## Problem statement
The answer should consist of each line from the data below that includes "elasticity".

## Available data

•••••

DFT results

monoclinic Au3Sn2Sb (space group C2/c)
functional: hybrid DFT (HSE06)
theoretical band gap Eg: 0.00 eV

tetragonal YCu4Au8 (space group I4/mmm)
functional: DFT (r2SCAN)
elastic constant C11: 209 GPa
elastic constant C12: 108 GPa
elastic constant C13: 106 GPa
elastic constant C33: 170 GPa
elastic constant C44: 21.7 GPa
elastic constant C66: 32.5 GPa

rhombohedral Ca3Te2 (space group R-3m)
functional: r2SCAN+rVV10
Ca 3d projected DOS at the Fermi level (states/eV per Ca atom): 0.26
Te 5s projected DOS at the Fermi level (states/eV per Te atom): 0.002
Te 5p projected DOS at the Fermi level (states/eV per Te atom): 0.017

rhombohedral GdScO3 (space group R-3)
functional: DFT (r2SCAN)
theoretical V(∂Eg^dir/∂V): -2.40 eV
logarithmic volume derivative of the magnetic moment: 0.02
bulk modulus of elasticity: 156 GPa

orthorhombic NaCd2F5 (space group Cmcm)
functional: hybrid DFT (HSE06)
theoretical smallest direct band-gap energy Eg,dir: 5.63 eV
theoretical Eg (with SOC): 5.43 eV

Tl2NiI2Cl2 (space group Fmmm)
functional: r2SCAN+U+rVV10
volume: 33.2 Å3/atom

betaII-Li2FeSiO4
functional: r2SCAN+U
⟨V_Bader⟩(Li): 2.9 Å^3
⟨V_Bader⟩(Fe): 11.5 Å^3
⟨V_Bader⟩(Si): 2.8 Å^3
⟨V_Bader⟩(O): 15.5 Å^3

Ta2Co2In (space group P4/mbm)
functional: DFT (r2SCAN)
400–700 nm absorption cross section per volume of a sphere in water in the small-particle limit: 9.3 μm²/μm³
700–1350 nm absorption cross section per volume of a sphere in water in the small-particle limit: 3.5 μm²/μm³

orthorhombic C7H4N2O2 (space group P2_12_12_1)
functional: r2SCAN+rVV10
volume: 10.5 Å3/atom

alpha-BaZrF6
functional: DFT (r2SCAN)
shear modulus G: 18.1 GPa
modulus of elasticity: 48.6 GPa
Poisson's ratio (μ): 0.35
ρ: 5.01 g/cm3
bulk modulus of elasticity: 51.8 GPa
elastic anisotropy (universal index): 1.5

monoclinic In2Sn2S3 (space group C2/c)
functional: r2SCAN+rVV10
elastic constant C44: 25.4 GPa
elastic constant C55: 26.5 GPa
elastic constant C66: 24.4 GPa
elastic constant C15: -10.4 GPa
elastic constant C25: 2.6 GPa
elastic constant C35: -6.1 GPa

monoclinic Y3Pt3Ga8 (space group C2/m)
functional: DFT (r2SCAN)
volume: 18.1 Å3/atom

•••••

## Answer section
bulk modulus of elasticity: 156 GPa
modulus of elasticity: 48.6 GPa
bulk modulus of elasticity: 51.8 GPa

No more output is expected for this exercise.